About this exercise
Would you please output the lines from the one holding "permittivity of 5.42." to the end of the entries, exactly and with no others?

[Stored data]
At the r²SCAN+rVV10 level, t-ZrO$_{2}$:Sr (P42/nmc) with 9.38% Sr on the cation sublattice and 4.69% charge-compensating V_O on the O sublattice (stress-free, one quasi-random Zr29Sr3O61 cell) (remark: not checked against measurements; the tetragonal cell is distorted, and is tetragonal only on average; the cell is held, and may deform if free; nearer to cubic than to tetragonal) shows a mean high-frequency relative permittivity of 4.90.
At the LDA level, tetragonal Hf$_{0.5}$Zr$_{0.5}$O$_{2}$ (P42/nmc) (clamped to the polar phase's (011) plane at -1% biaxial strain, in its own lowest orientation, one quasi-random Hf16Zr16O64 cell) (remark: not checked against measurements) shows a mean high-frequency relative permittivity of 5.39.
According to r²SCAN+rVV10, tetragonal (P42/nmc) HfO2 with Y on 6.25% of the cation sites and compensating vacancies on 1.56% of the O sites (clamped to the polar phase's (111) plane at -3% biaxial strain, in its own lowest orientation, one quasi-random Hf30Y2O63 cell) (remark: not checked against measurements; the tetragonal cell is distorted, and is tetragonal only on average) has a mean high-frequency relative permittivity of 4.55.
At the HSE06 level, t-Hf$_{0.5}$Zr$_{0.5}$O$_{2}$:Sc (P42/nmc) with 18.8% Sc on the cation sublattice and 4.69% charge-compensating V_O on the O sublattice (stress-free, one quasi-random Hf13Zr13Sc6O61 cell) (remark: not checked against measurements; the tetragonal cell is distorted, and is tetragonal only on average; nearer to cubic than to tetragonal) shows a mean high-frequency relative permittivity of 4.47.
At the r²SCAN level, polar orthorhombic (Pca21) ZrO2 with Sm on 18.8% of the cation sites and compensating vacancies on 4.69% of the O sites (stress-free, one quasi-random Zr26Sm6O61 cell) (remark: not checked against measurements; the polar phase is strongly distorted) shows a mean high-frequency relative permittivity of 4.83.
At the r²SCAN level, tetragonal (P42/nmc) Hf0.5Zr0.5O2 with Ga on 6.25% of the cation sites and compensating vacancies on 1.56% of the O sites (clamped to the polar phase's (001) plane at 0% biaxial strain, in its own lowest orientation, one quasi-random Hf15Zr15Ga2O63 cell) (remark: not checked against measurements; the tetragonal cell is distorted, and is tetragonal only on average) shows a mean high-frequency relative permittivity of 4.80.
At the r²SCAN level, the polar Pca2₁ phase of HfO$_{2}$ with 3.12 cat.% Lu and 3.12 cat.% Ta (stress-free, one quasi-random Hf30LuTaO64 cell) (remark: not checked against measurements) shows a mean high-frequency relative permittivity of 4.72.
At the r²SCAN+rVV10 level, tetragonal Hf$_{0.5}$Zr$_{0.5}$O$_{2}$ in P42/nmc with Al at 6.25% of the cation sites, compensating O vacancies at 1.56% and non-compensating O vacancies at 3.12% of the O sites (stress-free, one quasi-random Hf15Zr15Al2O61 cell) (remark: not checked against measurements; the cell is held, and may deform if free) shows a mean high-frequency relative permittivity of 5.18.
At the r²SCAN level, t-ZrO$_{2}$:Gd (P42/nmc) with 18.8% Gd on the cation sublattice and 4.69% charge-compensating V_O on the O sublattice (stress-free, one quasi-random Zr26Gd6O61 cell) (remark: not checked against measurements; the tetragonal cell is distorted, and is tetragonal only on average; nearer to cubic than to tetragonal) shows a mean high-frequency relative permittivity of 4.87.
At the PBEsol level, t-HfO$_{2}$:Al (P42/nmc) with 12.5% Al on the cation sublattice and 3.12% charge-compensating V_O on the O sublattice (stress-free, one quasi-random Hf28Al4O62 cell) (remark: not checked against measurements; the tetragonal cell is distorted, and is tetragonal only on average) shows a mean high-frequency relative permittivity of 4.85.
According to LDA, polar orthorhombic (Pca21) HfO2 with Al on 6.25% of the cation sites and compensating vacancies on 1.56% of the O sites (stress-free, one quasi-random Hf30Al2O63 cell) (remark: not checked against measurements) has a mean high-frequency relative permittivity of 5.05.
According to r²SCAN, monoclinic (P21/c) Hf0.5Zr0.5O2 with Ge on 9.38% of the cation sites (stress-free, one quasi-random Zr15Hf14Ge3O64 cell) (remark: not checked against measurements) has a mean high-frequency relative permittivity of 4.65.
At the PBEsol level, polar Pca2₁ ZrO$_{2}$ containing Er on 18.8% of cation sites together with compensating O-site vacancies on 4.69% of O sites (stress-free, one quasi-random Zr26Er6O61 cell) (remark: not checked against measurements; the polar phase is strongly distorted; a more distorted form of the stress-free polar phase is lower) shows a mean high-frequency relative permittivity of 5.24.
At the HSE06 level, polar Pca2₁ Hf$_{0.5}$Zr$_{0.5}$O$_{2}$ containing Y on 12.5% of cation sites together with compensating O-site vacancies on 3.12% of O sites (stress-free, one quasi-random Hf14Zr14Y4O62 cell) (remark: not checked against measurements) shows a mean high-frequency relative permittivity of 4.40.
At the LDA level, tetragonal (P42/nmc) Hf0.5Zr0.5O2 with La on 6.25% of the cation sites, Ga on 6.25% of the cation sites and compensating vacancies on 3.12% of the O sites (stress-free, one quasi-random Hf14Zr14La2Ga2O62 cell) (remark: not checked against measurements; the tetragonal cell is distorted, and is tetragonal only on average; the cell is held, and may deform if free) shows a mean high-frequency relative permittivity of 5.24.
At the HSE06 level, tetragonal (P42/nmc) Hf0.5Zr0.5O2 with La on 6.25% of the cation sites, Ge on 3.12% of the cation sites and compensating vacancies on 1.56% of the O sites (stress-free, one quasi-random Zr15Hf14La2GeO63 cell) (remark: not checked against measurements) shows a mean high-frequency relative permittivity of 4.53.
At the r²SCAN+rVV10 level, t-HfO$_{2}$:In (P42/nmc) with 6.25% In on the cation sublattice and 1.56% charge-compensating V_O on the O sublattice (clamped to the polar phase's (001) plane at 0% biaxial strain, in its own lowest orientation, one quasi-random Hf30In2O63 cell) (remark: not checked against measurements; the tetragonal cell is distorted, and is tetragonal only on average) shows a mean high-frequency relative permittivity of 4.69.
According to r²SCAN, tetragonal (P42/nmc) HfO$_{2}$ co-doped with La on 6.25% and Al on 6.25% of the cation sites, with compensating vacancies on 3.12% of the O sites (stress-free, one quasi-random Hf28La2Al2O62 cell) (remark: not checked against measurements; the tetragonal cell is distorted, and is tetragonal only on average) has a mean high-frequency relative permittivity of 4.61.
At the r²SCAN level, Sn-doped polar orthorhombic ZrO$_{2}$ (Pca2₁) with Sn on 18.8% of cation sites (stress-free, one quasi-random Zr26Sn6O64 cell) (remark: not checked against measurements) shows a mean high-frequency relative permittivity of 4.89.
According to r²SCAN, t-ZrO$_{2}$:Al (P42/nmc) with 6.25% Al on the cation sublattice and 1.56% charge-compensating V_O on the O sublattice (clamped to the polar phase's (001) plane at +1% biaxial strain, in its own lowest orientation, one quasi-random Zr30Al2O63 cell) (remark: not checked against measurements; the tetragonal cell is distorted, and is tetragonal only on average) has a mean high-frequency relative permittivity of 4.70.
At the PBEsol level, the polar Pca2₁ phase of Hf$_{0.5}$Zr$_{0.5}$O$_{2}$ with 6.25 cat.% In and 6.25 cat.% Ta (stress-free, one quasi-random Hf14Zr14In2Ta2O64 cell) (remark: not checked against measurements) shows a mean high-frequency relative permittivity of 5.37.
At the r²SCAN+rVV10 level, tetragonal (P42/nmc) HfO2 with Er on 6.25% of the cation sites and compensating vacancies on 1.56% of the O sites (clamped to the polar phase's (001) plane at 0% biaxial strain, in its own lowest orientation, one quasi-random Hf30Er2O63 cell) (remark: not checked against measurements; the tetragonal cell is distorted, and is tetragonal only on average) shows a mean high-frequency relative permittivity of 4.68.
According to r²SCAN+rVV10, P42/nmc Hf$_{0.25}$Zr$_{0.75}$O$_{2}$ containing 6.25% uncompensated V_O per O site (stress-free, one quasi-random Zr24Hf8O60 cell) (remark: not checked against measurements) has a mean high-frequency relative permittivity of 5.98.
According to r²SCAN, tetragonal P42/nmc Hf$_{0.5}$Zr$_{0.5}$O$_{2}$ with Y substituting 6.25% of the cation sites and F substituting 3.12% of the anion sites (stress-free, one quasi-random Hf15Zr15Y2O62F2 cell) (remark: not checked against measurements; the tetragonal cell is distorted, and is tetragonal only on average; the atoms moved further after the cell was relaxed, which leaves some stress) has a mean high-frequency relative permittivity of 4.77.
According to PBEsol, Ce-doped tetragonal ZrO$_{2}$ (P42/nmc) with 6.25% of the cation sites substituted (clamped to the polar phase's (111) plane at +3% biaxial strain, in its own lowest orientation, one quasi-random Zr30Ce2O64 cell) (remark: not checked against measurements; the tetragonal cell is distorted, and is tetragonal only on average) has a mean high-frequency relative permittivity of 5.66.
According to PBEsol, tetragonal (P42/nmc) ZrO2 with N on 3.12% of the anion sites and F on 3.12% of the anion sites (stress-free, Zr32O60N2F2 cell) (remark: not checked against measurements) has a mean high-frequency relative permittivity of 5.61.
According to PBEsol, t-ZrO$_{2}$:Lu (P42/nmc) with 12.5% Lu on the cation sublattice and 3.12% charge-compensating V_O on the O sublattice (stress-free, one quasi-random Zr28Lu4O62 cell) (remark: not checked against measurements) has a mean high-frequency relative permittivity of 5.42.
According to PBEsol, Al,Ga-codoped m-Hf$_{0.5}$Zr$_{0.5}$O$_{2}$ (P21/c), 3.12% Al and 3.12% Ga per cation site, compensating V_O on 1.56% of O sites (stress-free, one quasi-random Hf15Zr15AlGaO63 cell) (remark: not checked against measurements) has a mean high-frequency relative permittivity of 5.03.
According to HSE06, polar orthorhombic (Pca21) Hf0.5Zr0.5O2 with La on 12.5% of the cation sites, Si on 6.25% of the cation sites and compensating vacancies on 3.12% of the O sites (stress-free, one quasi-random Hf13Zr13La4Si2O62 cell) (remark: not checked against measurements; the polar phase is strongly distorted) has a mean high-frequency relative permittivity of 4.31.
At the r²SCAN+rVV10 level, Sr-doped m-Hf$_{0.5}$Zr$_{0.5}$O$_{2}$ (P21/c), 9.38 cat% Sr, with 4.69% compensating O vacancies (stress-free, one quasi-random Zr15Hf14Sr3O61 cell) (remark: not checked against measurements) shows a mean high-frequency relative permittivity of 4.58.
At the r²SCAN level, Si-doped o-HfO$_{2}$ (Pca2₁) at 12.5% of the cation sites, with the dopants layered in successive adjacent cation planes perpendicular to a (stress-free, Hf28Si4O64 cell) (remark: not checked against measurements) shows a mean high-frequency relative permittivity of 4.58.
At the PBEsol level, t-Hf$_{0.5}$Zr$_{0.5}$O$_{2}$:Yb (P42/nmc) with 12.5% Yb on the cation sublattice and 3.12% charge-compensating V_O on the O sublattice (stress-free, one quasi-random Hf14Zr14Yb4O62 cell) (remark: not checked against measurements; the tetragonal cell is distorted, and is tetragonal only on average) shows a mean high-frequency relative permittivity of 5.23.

Solved exercise
According to PBEsol, t-ZrO$_{2}$:Lu (P42/nmc) with 12.5% Lu on the cation sublattice and 3.12% charge-compensating V_O on the O sublattice (stress-free, one quasi-random Zr28Lu4O62 cell) (remark: not checked against measurements) has a mean high-frequency relative permittivity of 5.42.
According to PBEsol, Al,Ga-codoped m-Hf$_{0.5}$Zr$_{0.5}$O$_{2}$ (P21/c), 3.12% Al and 3.12% Ga per cation site, compensating V_O on 1.56% of O sites (stress-free, one quasi-random Hf15Zr15AlGaO63 cell) (remark: not checked against measurements) has a mean high-frequency relative permittivity of 5.03.
According to HSE06, polar orthorhombic (Pca21) Hf0.5Zr0.5O2 with La on 12.5% of the cation sites, Si on 6.25% of the cation sites and compensating vacancies on 3.12% of the O sites (stress-free, one quasi-random Hf13Zr13La4Si2O62 cell) (remark: not checked against measurements; the polar phase is strongly distorted) has a mean high-frequency relative permittivity of 4.31.
At the r²SCAN+rVV10 level, Sr-doped m-Hf$_{0.5}$Zr$_{0.5}$O$_{2}$ (P21/c), 9.38 cat% Sr, with 4.69% compensating O vacancies (stress-free, one quasi-random Zr15Hf14Sr3O61 cell) (remark: not checked against measurements) shows a mean high-frequency relative permittivity of 4.58.
At the r²SCAN level, Si-doped o-HfO$_{2}$ (Pca2₁) at 12.5% of the cation sites, with the dopants layered in successive adjacent cation planes perpendicular to a (stress-free, Hf28Si4O64 cell) (remark: not checked against measurements) shows a mean high-frequency relative permittivity of 4.58.
At the PBEsol level, t-Hf$_{0.5}$Zr$_{0.5}$O$_{2}$:Yb (P42/nmc) with 12.5% Yb on the cation sublattice and 3.12% charge-compensating V_O on the O sublattice (stress-free, one quasi-random Hf14Zr14Yb4O62 cell) (remark: not checked against measurements; the tetragonal cell is distorted, and is tetragonal only on average) shows a mean high-frequency relative permittivity of 5.23.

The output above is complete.